What you need to do: Produce all the records again exactly as they stand.

Dataset records:
Computed values

Calculations on a neutral oxygen interstitial defect in Pb₂SeTe [R-3m, #166] (vs. pure elements, 28 atoms/cell) with LDA (remark: doubtful: it includes the strain energy of another functional's geometry) yield an energy of formation of -1.00 eV.
Calculations on a neutral phosphorus antisite on the nitrogen site in Ga₂NP [R3m, #160] (vs. pure elements, 28 atoms/cell) with PBEsol yield an energy of formation of -0.45 eV.
With MACE-MPA-0 (machine-learned potential), we obtain for a neutral Ga-on-Pd antisite in LaPd2Ga3 [P6/mmm] (36-atom cell, from the pure elements) an energy of formation of 1.23 eV.
With r²SCAN, we obtain for a neutral gallium antisite on the vanadium site in VGaSr₂O₆ [Fm-3m, #225] (vs. pure elements, 40 atoms/cell) (remark: doubtful: it includes the strain energy of another functional's geometry) an energy of formation of 5.71 eV.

r²SCAN run on Cd2ZnO3 [Imm2] finished: lattice thermal conductivity along the most conductive direction at room temperature (BTE, r2SCAN) = 12.30 W m-1 K-1
r2SCAN+rVV10 run on monoclinic ordered Hg0.5Zn0.5Te0.75S0.25 [C2, monoclinic] finished: lattice thermal conductivity along the most conductive direction at room temperature (BTE, r2SCAN) = 0.80 W m-1 K-1
r²SCAN run on Y2SiTe [I41/amd], temperature: 300, grain: 50 (remark: without scattering by electrons; metallic, and in good metals electrons carry most of the heat; the lattice part leaves out scattering by electrons, so may be too high) finished: lattice thermal conductivity along the most conductive direction at room temperature (BTE, r2SCAN) = 12.77 W m-1 K-1, direction-averaged phonon thermal conductivity of the isotopically pure crystal at room temperature from the Boltzmann transport equation with r2SCAN = 11.75 W m-1 K-1, κ_L along a at room temperature (BTE, r2SCAN) = 12.77 W m-1 K-1, lattice thermal conductivity along the b axis at room temperature (BTE, r2SCAN) = 12.77 W m-1 K-1, lattice thermal conductivity along the c axis at room temperature (BTE, r2SCAN) = 8.79 W m-1 K-1
r2SCAN+rVV10 run on monoclinic BeHg2Te3 [Cc, monoclinic], temperature: 300 finished: lattice thermal conductivity along the most conductive direction at room temperature (BTE, r2SCAN) = 0.73 W m-1 K-1, direction-averaged phonon thermal conductivity of the isotopically pure crystal at room temperature from the Boltzmann transport equation with r2SCAN = 0.66 W m-1 K-1, four-phonon contribution to the total scattering rate of heat-carrying phonons at room temperature (BTE, r2SCAN) = 30.4 %, phonon mean-free-path at a normalised accumulated thermal conductivity of 0.5 at room temperature (Peierls–Boltzmann equation, r²SCAN) = 47.4 nm, κ_L along a at room temperature (BTE, r2SCAN) = 0.66 W m-1 K-1, lattice thermal conductivity along the b axis at room temperature (BTE, r2SCAN) = 0.59 W m-1 K-1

Ti3WAl2 [P4/mmm, tetragonal], Mo-for-W substitution (MoW), 1/4 substitution
functional: optB88-vdW
remark: doubtful: it includes the strain energy of another functional's geometry
substitution energy: -0.2 eV

Hf3S3Se2Te [P3m1, trigonal], Sb-for-Te substitution (SbTe), 1/4 substitution
functional: r²SCAN
remark: doubtful: it includes the strain energy of another functional's geometry
substitution energy: 1.4 eV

[GGA-PBEsol] MnAu4Ag (P4/mmm), (101) surface, 9.4 Å film (remark: not the ground state): specific surface energy = 1.4 J/m^2
[TM] ErFe2B2 (#139), (100) slab, 3.6 Å film (remark: doubtful: it includes the strain energy of another functional's geometry): specific surface energy = 2.4 J/m^2
[GGA-PBEsol] HfGeO4 (#113), (100) slab, 11.6 Å film: specific surface energy = 1.1 J/m^2
[HISS+SOC] Ti2Pt2Pd (#127), (100) slab, 14.6 Å film (remark: doubtful: it includes the strain energy of another functional's geometry): specific surface energy = 2.5 J/m^2
[GGA-PBEsol] ScTiNi (Pnma), (001) surface, 7.3 Å film: specific surface energy = 2.0 J/m^2
[GGA-PBEsol] ordered Ta1.5Nb0.5Mn (#123), (101) slab, 11.7 Å film: specific surface energy = 3.2 J/m^2
[GGA-PBEsol] Zr3NiCu2Al3 (#189), (10-10) slab, 16.9 Å film: specific surface energy = 2.2 J/m^2
[GAM] BaZnO2 (#33), (100) slab, 6.3 Å film (remark: doubtful: it includes the strain energy of another functional's geometry): specific surface energy = 0.3 J/m^2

Answer below:
Computed values

Calculations on a neutral oxygen interstitial defect in Pb₂SeTe [R-3m, #166] (vs. pure elements, 28 atoms/cell) with LDA (remark: doubtful: it includes the strain energy of another functional's geometry) yield an energy of formation of -1.00 eV.
Calculations on a neutral phosphorus antisite on the nitrogen site in Ga₂NP [R3m, #160] (vs. pure elements, 28 atoms/cell) with PBEsol yield an energy of formation of -0.45 eV.
With MACE-MPA-0 (machine-learned potential), we obtain for a neutral Ga-on-Pd antisite in LaPd2Ga3 [P6/mmm] (36-atom cell, from the pure elements) an energy of formation of 1.23 eV.
With r²SCAN, we obtain for a neutral gallium antisite on the vanadium site in VGaSr₂O₆ [Fm-3m, #225] (vs. pure elements, 40 atoms/cell) (remark: doubtful: it includes the strain energy of another functional's geometry) an energy of formation of 5.71 eV.

r²SCAN run on Cd2ZnO3 [Imm2] finished: lattice thermal conductivity along the most conductive direction at room temperature (BTE, r2SCAN) = 12.30 W m-1 K-1
r2SCAN+rVV10 run on monoclinic ordered Hg0.5Zn0.5Te0.75S0.25 [C2, monoclinic] finished: lattice thermal conductivity along the most conductive direction at room temperature (BTE, r2SCAN) = 0.80 W m-1 K-1
r²SCAN run on Y2SiTe [I41/amd], temperature: 300, grain: 50 (remark: without scattering by electrons; metallic, and in good metals electrons carry most of the heat; the lattice part leaves out scattering by electrons, so may be too high) finished: lattice thermal conductivity along the most conductive direction at room temperature (BTE, r2SCAN) = 12.77 W m-1 K-1, direction-averaged phonon thermal conductivity of the isotopically pure crystal at room temperature from the Boltzmann transport equation with r2SCAN = 11.75 W m-1 K-1, κ_L along a at room temperature (BTE, r2SCAN) = 12.77 W m-1 K-1, lattice thermal conductivity along the b axis at room temperature (BTE, r2SCAN) = 12.77 W m-1 K-1, lattice thermal conductivity along the c axis at room temperature (BTE, r2SCAN) = 8.79 W m-1 K-1
r2SCAN+rVV10 run on monoclinic BeHg2Te3 [Cc, monoclinic], temperature: 300 finished: lattice thermal conductivity along the most conductive direction at room temperature (BTE, r2SCAN) = 0.73 W m-1 K-1, direction-averaged phonon thermal conductivity of the isotopically pure crystal at room temperature from the Boltzmann transport equation with r2SCAN = 0.66 W m-1 K-1, four-phonon contribution to the total scattering rate of heat-carrying phonons at room temperature (BTE, r2SCAN) = 30.4 %, phonon mean-free-path at a normalised accumulated thermal conductivity of 0.5 at room temperature (Peierls–Boltzmann equation, r²SCAN) = 47.4 nm, κ_L along a at room temperature (BTE, r2SCAN) = 0.66 W m-1 K-1, lattice thermal conductivity along the b axis at room temperature (BTE, r2SCAN) = 0.59 W m-1 K-1

Ti3WAl2 [P4/mmm, tetragonal], Mo-for-W substitution (MoW), 1/4 substitution
functional: optB88-vdW
remark: doubtful: it includes the strain energy of another functional's geometry
substitution energy: -0.2 eV

Hf3S3Se2Te [P3m1, trigonal], Sb-for-Te substitution (SbTe), 1/4 substitution
functional: r²SCAN
remark: doubtful: it includes the strain energy of another functional's geometry
substitution energy: 1.4 eV

[GGA-PBEsol] MnAu4Ag (P4/mmm), (101) surface, 9.4 Å film (remark: not the ground state): specific surface energy = 1.4 J/m^2
[TM] ErFe2B2 (#139), (100) slab, 3.6 Å film (remark: doubtful: it includes the strain energy of another functional's geometry): specific surface energy = 2.4 J/m^2
[GGA-PBEsol] HfGeO4 (#113), (100) slab, 11.6 Å film: specific surface energy = 1.1 J/m^2
[HISS+SOC] Ti2Pt2Pd (#127), (100) slab, 14.6 Å film (remark: doubtful: it includes the strain energy of another functional's geometry): specific surface energy = 2.5 J/m^2
[GGA-PBEsol] ScTiNi (Pnma), (001) surface, 7.3 Å film: specific surface energy = 2.0 J/m^2
[GGA-PBEsol] ordered Ta1.5Nb0.5Mn (#123), (101) slab, 11.7 Å film: specific surface energy = 3.2 J/m^2
[GGA-PBEsol] Zr3NiCu2Al3 (#189), (10-10) slab, 16.9 Å film: specific surface energy = 2.2 J/m^2
[GAM] BaZnO2 (#33), (100) slab, 6.3 Å film (remark: doubtful: it includes the strain energy of another functional's geometry): specific surface energy = 0.3 J/m^2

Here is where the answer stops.